§ TASK TO COMPLETE: Would you return the entries below word for word?

[INFORMATION PROVIDED — start]

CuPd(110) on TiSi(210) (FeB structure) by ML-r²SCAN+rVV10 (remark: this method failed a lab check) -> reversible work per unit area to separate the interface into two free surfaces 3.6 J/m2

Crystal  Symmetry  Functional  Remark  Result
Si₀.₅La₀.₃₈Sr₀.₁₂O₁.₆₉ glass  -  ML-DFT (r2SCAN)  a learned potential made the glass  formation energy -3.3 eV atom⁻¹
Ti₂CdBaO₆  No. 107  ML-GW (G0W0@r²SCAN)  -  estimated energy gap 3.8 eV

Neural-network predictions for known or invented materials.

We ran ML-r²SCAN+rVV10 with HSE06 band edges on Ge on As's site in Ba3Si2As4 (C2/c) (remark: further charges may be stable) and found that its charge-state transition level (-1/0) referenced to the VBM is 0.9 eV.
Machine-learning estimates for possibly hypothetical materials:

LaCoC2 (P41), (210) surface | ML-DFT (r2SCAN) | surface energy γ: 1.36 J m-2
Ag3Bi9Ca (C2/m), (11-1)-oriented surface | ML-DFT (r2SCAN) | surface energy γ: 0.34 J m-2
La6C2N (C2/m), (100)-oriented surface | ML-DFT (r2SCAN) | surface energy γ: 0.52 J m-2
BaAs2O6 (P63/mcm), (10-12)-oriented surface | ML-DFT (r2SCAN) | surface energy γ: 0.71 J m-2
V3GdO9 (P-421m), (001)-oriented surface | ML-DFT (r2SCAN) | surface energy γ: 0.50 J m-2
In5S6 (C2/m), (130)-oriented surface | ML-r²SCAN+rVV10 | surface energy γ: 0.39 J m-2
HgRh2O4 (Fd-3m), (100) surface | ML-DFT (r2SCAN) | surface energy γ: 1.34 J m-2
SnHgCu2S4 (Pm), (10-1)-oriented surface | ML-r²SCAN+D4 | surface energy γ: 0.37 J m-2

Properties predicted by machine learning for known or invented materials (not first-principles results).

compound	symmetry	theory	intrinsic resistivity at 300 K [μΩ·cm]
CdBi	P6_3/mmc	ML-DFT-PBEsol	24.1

[INFORMATION PROVIDED — finish]

§ RESPONSE:
CuPd(110) on TiSi(210) (FeB structure) by ML-r²SCAN+rVV10 (remark: this method failed a lab check) -> reversible work per unit area to separate the interface into two free surfaces 3.6 J/m2

Crystal  Symmetry  Functional  Remark  Result
Si₀.₅La₀.₃₈Sr₀.₁₂O₁.₆₉ glass  -  ML-DFT (r2SCAN)  a learned potential made the glass  formation energy -3.3 eV atom⁻¹
Ti₂CdBaO₆  No. 107  ML-GW (G0W0@r²SCAN)  -  estimated energy gap 3.8 eV

Neural-network predictions for known or invented materials.

We ran ML-r²SCAN+rVV10 with HSE06 band edges on Ge on As's site in Ba3Si2As4 (C2/c) (remark: further charges may be stable) and found that its charge-state transition level (-1/0) referenced to the VBM is 0.9 eV.
Machine-learning estimates for possibly hypothetical materials:

LaCoC2 (P41), (210) surface | ML-DFT (r2SCAN) | surface energy γ: 1.36 J m-2
Ag3Bi9Ca (C2/m), (11-1)-oriented surface | ML-DFT (r2SCAN) | surface energy γ: 0.34 J m-2
La6C2N (C2/m), (100)-oriented surface | ML-DFT (r2SCAN) | surface energy γ: 0.52 J m-2
BaAs2O6 (P63/mcm), (10-12)-oriented surface | ML-DFT (r2SCAN) | surface energy γ: 0.71 J m-2
V3GdO9 (P-421m), (001)-oriented surface | ML-DFT (r2SCAN) | surface energy γ: 0.50 J m-2
In5S6 (C2/m), (130)-oriented surface | ML-r²SCAN+rVV10 | surface energy γ: 0.39 J m-2
HgRh2O4 (Fd-3m), (100) surface | ML-DFT (r2SCAN) | surface energy γ: 1.34 J m-2
SnHgCu2S4 (Pm), (10-1)-oriented surface | ML-r²SCAN+D4 | surface energy γ: 0.37 J m-2

Properties predicted by machine learning for known or invented materials (not first-principles results).

compound	symmetry	theory	intrinsic resistivity at 300 K [μΩ·cm]
CdBi	P6_3/mmc	ML-DFT-PBEsol	24.1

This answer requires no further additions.